## [BRIEF]
Your task is to write out the lines from the line containing "AlTi₃C (Pm3̄m, no." through the last line of the material, exactly.

======== THE DATA

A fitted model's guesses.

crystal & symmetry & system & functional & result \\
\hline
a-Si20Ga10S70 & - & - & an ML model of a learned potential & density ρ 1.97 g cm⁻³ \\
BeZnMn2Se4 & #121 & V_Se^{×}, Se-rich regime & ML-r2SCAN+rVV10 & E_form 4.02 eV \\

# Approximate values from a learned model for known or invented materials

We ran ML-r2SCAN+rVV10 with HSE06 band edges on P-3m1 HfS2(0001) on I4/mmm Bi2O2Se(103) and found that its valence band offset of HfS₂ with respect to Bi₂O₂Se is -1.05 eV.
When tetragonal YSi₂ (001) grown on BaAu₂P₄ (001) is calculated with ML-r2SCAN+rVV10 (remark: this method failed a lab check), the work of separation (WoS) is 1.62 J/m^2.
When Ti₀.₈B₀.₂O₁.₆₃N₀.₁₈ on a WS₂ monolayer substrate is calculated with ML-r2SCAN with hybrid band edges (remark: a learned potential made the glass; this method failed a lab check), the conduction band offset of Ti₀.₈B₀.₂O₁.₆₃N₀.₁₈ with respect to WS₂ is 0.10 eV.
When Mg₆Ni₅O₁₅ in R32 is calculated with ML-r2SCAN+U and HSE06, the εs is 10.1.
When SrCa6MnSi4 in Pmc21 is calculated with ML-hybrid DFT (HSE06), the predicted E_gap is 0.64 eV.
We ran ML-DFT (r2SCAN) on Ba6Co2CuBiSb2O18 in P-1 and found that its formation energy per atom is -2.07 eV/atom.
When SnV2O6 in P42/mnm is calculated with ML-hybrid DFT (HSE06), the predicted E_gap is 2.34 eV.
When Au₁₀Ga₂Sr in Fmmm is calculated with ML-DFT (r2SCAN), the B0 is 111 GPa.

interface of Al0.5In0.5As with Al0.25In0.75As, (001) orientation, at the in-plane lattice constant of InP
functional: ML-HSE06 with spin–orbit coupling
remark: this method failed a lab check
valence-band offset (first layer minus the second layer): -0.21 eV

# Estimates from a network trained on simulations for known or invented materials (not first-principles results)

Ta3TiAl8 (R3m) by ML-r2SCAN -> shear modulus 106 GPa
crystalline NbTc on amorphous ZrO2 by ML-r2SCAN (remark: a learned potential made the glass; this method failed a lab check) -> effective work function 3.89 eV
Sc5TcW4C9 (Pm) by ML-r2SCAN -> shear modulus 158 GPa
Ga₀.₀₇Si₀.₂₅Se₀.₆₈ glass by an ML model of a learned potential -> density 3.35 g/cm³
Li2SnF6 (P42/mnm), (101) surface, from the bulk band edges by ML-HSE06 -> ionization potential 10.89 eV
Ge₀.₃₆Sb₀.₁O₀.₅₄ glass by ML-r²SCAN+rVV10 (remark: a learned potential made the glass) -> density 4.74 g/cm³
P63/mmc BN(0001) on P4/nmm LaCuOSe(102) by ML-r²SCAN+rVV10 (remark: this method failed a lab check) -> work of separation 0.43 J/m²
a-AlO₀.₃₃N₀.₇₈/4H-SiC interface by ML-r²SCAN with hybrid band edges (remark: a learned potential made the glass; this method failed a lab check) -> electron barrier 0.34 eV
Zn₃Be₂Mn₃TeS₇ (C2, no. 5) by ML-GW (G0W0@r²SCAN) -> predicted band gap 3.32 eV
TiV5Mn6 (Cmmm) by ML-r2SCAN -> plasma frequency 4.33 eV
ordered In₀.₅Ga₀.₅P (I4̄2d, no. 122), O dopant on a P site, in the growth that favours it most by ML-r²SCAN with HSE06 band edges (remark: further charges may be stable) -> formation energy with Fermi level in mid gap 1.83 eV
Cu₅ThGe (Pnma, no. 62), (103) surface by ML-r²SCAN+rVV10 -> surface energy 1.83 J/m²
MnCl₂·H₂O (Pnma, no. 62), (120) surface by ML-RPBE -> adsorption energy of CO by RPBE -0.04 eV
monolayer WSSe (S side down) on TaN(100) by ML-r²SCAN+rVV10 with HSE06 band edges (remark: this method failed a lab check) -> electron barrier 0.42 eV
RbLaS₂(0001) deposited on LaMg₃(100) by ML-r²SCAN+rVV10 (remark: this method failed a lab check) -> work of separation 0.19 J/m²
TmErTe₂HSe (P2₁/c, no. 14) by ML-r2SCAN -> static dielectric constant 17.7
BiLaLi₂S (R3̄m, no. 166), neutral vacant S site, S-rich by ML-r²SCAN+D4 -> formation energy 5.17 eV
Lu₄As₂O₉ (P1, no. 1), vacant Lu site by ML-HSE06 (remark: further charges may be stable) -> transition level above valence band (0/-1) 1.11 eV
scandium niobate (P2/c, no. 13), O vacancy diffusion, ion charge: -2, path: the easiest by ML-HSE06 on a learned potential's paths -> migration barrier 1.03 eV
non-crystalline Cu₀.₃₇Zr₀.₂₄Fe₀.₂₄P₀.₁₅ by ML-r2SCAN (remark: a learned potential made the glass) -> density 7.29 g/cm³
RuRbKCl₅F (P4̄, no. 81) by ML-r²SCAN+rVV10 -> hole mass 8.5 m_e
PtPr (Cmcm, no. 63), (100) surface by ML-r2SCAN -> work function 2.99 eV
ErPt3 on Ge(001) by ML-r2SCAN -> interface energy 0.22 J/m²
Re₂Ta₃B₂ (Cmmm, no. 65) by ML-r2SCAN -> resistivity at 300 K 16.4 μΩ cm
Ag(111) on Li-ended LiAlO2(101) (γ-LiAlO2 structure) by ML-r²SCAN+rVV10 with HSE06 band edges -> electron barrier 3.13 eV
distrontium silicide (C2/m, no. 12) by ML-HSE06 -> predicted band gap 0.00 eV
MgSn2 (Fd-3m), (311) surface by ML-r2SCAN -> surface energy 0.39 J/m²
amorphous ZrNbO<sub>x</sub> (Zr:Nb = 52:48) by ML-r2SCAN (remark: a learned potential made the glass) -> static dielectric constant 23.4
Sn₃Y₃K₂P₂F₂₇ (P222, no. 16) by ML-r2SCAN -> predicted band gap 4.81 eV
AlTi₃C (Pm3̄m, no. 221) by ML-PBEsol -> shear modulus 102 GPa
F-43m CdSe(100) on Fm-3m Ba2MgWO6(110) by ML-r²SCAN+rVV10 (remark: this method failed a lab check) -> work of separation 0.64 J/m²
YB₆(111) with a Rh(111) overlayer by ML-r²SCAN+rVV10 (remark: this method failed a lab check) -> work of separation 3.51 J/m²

================

## [FINAL ANSWER]
AlTi₃C (Pm3̄m, no. 221) by ML-PBEsol -> shear modulus 102 GPa
F-43m CdSe(100) on Fm-3m Ba2MgWO6(110) by ML-r²SCAN+rVV10 (remark: this method failed a lab check) -> work of separation 0.64 J/m²
YB₆(111) with a Rh(111) overlayer by ML-r²SCAN+rVV10 (remark: this method failed a lab check) -> work of separation 3.51 J/m²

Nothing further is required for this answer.